Directions for this task: Only the lines below starting at the one that contains "r2SCAN+rVV10//rev-vdW-DF2 results" and ending at the one that contains "volume: -43 meV" are to be reproduced, exactly and with both ends kept.
── Materials provided
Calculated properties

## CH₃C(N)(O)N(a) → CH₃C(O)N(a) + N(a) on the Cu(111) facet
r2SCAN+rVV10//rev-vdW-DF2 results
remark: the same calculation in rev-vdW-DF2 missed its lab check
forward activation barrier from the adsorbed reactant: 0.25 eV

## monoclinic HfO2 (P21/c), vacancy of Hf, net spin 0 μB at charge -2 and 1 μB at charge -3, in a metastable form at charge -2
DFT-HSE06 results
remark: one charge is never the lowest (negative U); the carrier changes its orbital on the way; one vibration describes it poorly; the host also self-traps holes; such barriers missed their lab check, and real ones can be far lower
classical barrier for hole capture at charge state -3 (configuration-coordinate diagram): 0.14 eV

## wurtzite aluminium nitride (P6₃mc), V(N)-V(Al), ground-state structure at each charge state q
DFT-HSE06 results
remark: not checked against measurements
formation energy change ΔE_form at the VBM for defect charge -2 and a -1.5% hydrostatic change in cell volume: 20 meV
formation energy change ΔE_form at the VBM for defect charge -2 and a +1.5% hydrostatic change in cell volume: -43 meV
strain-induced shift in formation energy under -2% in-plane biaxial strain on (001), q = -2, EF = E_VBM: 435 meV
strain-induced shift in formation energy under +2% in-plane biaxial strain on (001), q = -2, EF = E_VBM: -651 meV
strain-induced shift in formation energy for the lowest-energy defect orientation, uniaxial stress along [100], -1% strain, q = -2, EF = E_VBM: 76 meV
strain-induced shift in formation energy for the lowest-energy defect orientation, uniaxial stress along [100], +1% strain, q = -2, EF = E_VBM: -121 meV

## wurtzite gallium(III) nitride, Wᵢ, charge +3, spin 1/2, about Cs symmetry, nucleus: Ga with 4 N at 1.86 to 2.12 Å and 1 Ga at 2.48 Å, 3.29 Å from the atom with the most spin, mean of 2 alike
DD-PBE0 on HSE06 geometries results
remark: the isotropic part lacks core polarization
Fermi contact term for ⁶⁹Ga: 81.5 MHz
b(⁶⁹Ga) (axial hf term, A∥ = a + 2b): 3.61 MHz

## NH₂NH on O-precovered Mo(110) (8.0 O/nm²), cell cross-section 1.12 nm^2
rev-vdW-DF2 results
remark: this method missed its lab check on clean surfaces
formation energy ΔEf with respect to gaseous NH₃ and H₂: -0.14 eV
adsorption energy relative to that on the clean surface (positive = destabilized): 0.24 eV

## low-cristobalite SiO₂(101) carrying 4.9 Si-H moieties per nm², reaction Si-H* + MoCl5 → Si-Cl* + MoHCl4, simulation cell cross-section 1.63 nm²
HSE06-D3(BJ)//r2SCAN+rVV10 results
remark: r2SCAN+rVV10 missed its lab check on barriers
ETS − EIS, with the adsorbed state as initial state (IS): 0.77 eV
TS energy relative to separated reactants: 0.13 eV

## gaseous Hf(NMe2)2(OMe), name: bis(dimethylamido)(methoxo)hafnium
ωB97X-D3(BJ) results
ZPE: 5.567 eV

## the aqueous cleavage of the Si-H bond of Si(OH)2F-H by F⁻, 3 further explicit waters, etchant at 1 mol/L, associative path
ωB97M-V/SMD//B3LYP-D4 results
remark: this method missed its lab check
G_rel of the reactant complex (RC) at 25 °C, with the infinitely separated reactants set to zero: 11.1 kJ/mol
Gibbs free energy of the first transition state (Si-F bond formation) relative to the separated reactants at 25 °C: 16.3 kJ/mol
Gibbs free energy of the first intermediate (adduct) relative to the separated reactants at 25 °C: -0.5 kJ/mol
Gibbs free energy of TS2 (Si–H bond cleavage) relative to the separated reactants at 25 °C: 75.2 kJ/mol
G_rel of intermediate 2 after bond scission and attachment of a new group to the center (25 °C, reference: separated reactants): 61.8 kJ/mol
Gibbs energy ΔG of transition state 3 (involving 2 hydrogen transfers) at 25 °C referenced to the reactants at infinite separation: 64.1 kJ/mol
────
Exercise response:
r2SCAN+rVV10//rev-vdW-DF2 results
remark: the same calculation in rev-vdW-DF2 missed its lab check
forward activation barrier from the adsorbed reactant: 0.25 eV

## monoclinic HfO2 (P21/c), vacancy of Hf, net spin 0 μB at charge -2 and 1 μB at charge -3, in a metastable form at charge -2
DFT-HSE06 results
remark: one charge is never the lowest (negative U); the carrier changes its orbital on the way; one vibration describes it poorly; the host also self-traps holes; such barriers missed their lab check, and real ones can be far lower
classical barrier for hole capture at charge state -3 (configuration-coordinate diagram): 0.14 eV

## wurtzite aluminium nitride (P6₃mc), V(N)-V(Al), ground-state structure at each charge state q
DFT-HSE06 results
remark: not checked against measurements
formation energy change ΔE_form at the VBM for defect charge -2 and a -1.5% hydrostatic change in cell volume: 20 meV
formation energy change ΔE_form at the VBM for defect charge -2 and a +1.5% hydrostatic change in cell volume: -43 meV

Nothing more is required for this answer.